▸ Goal of the exercise:
Nothing but the line containing "According to ML-DFT-r2SCAN, MgCo6Ga6" and the lines that follow it to the end of the material below should appear in the answer, each copied exactly.

- Opening Delimiter -

At the ML-r²SCAN with HSE06's shift level, amorphous Ga19.4Ge17.2O63.4 (remark: a learned potential made the glass; this method failed a lab check) shows an estimated Tauc gap of 3.72 eV.
According to ML-r²SCAN+rVV10 with HSE06 band edges, the zircon-type GdVO4(100)/tetragonal SnO2(101) heterojunction (remark: 4f levels left out) has a valence offset (film less substrate) of -0.40 eV.
At the ML-DFT-r2SCAN level, MgNi7P2 (space group I4/mmm) shows a formation energy of -0.37 eV/atom.
According to ML-DFT-r2SCAN, the (2 1 2) ScZnGaCu surface (space group Pmmm, #47) has a work function of 3.95 eV.
According to ML-DFT-r2SCAN, TbCo5Al2 (space group I4/mmm, #139) (remark: 4f levels left out) has an estimated band gap of 0.00 eV.
At the ML-DFT-HSE06 level, the (1 1 -1) Sr6YAu(BO3)6 surface (space group Cc, #9) (from the bulk band edges) shows an ionization energy of 6.62 eV.
According to ML-r²SCAN with hybrid band edges, an a-Ta0.7Hf0.3O2.35 gate dielectric on InGaAs2 (remark: a learned potential made the glass; this method failed a lab check) has an electron barrier of 2.23 eV.
According to ML-DFT-r2SCAN, Ti3Hf on amorphous SiO2 (remark: a learned potential made the glass) has a unrelaxed work of separation of 3.49 J/m².
According to ML-DFT-r2SCAN, Zr3PdPt2ZnGa2 (space group P-3m1, #164) has a plasma frequency of 3.06 eV.
At the ML-DFT-r2SCAN level, Mg2NiSi2 (space group C2/m, #12) shows a formation energy of -0.29 eV/atom.
According to ML-r²SCAN+rVV10 with HSE06 band edges, the trigonal ZrS2(0001)/orthorhombic LaYO3(100) heterojunction has a valence offset (film less substrate) of 0.23 eV.
According to ML-r²SCAN+rVV10 with HSE06 band edges, Pt(111) deposited on MgSiN2(100) (β-NaFeO2 structure) has an electron barrier of 3.65 eV.
At the ML-r²SCAN+U, with HSE06's ε∞ level, La4Co3Sn3Bi2O18 (space group P21/c) shows a static dielectric constant of 27.1.
At the ML-r²SCAN+rVV10 level, the (11-23) SrCd2As6O18 surface (space group R-3m, #166) shows an ionization energy of 7.45 eV.
According to ML-DFT-r2SCAN, MgCo6Ga6 (space group Immm) has a plasma frequency of 3.37 eV.
According to ML-DFT-r2SCAN, TaNbPb (space group P4/nmm, #129) has a plasma frequency of 4.56 eV.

- Closing Delimiter -

▸ Output below:
According to ML-DFT-r2SCAN, MgCo6Ga6 (space group Immm) has a plasma frequency of 3.37 eV.
According to ML-DFT-r2SCAN, TaNbPb (space group P4/nmm, #129) has a plasma frequency of 4.56 eV.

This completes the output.